- **Task details**:
Output exactly the lines below, starting with the line that has "CdI2-type SiS2 [P-3m1], sheet, 3" and going on through the line that has "Cs2PaF7 [C2/c], (001)", both included, and no other lines.

- **Excerpted records**:
H2 S2 Sr1 [P3̄m1, no. 164], nanosheet, thickness of 4 layers; r²SCAN+D3(BJ); E_vac − E_CBM: 1.48 eV
Au1 Co1 F6 [P1̄, no. 2], nanosheet, 1 ML; rVV10; E_vac − E_CBM: 7.62 eV
As1 Cd1 P1 Pb1(0 1 0) surface [Cc, no. 9], 4.3 Å thick film; WC; E_vac − E_CBM: 4.27 eV
Ge1 Si1 Sn2(1 1 0) surface [I4̄2d, no. 122], hydrogen-terminated film, 4.3 Å thick; HSE06; E_vac − E_CBM: 2.88 eV
As1 Cd1 Na1(0 0 1) surface [Pnma, no. 62], 4.0 Å thick film; PBEsol; E_vac − E_CBM: 2.64 eV
Au1 P1 Sr1(0 0 1) surface [P2₁3, no. 198], 6.5 Å thick film; r2SCAN; E_vac − E_CBM: 3.43 eV
LiCrGe2O6 [C2/c], (001) surface, 10.2 Å film; r2SCAN; E_vac − E_CBM: 4.91 eV
Cd3 Se4 Sn1(1 0 0) surface [I4̄2m, no. 121], 15.6 Å thick film; N12; E_vac − E_CBM: 4.62 eV
Pb4 S5 Sn1(0 1 0) surface [C2/m, no. 12], 8.3 Å thick film; r2SCAN; E_vac − E_CBM: 3.19 eV
GaAl3As3Sb [P3m1], (11-20) surface, 8.2 Å film; HISS; E_vac − E_CBM: 3.66 eV
Bi2Ti2O7 [C2/m], (110) surface, 5.6 Å film; HSE06; E_vac − E_CBM: 3.99 eV
beta-osmium tetraphosphide(0 0 1) surface, 18.7 Å thick film; LDA; E_vac − E_CBM: 5.00 eV
AgHg2BSe4 [I-4], (100) surface, 14.4 Å film; r2SCAN; E_vac − E_CBM: 5.17 eV
CdI2-type SiS2 [P-3m1], sheet, 3 layers; LDA; E_vac − E_CBM: 5.29 eV
Cu2 Se1 Si1 Te2(0 1 0) surface [Cmc2₁, no. 36], 3.5 Å thick film; WC; E_vac − E_CBM: 3.58 eV
Cs2PaF7 [C2/c], (001) surface, 3.5 Å film; HISS; E_vac − E_CBM: 2.06 eV
arsenic(III) oxide, nanosheet; TASK; E_vac − E_CBM: 1.24 eV
O4 Pt1 Sn1 [C2/m, no. 12], nanosheet, 1 ML; optB86b-vdW; E_vac − E_CBM: 5.33 eV
Ba2 Bi2 Mg1(1 1 0) surface [Cmc2₁, no. 36], 4.8 Å thick film; LDA; E_vac − E_CBM: 1.82 eV
Mg2SeTe [P4/mmm], (110) surface, 17.1 Å film; LDA; E_vac − E_CBM: 4.48 eV
Ca1 Sn1 Sr1(1 1 0) surface [F4̄3m, no. 216], 16.3 Å thick film; HSE06; E_vac − E_CBM: 2.63 eV
LuSbI6 [C2], sheet, 3 layers; rVV10; E_vac − E_CBM: 3.89 eV
silver chloride(112̄0) surface [R3m, no. 160], 10.4 Å thick film; HSE12; E_vac − E_CBM: 4.36 eV [experimental value: AgCl (Fm-3m): electron affinity = 3 eV]
Br2 Cl1 Rb1(0 1 0) surface [Cm, no. 8], 5.1 Å thick film; r2SCAN; E_vac − E_CBM: 4.14 eV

We ran r²SCAN on GaAsO$_4$ (gallium arsenate) (Cmmm) and found that its calculated min. direct gap is 1.577 eV. We ran HSE06 on HfTiO$_4$ (hafnium titanate) (P2$_1$/m) and found that its calculated min. direct gap is 4.489 eV. When cubic thallium hexafluorosilicate (Fm$\bar{3}$m) is calculated with WC, the calculated min. direct gap is 4.942 eV. When Y2Ga2Al3As7 (R3m) (on the lattice of In2Ga2Al3As7) is calculated with HSE06, the calculated min. direct gap is 1.740 eV.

DFT results

| compound | space group | system | method | substitution energy [eV] |
|---|---|---|---|---|
| cubic ScNi$_{4}$Cd | F-43m | iron-on-nickel substitution, sublattice concentration 1/16 | DFT-PBEsol | 0.6 |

[DFT (LDA)] CoFeB2, film, in (010) orientation,, around 8 Å in thickness, indices relative to the ordered structure's axes, outermost Fe exchanged for Ni: work function Φ = 5.39 eV
[DFT-PBE] theta-Al2O3 (C2/m), (001) surface, 5.5 Å film: ⟨dNN⟩ = 1.761 Å, slab thickness d between the centres of the outermost atoms = 4.270 Å, minimum interatomic distance = 1.725 Å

- **Written response**:
CdI2-type SiS2 [P-3m1], sheet, 3 layers; LDA; E_vac − E_CBM: 5.29 eV
Cu2 Se1 Si1 Te2(0 1 0) surface [Cmc2₁, no. 36], 3.5 Å thick film; WC; E_vac − E_CBM: 3.58 eV
Cs2PaF7 [C2/c], (001) surface, 3.5 Å film; HISS; E_vac − E_CBM: 2.06 eV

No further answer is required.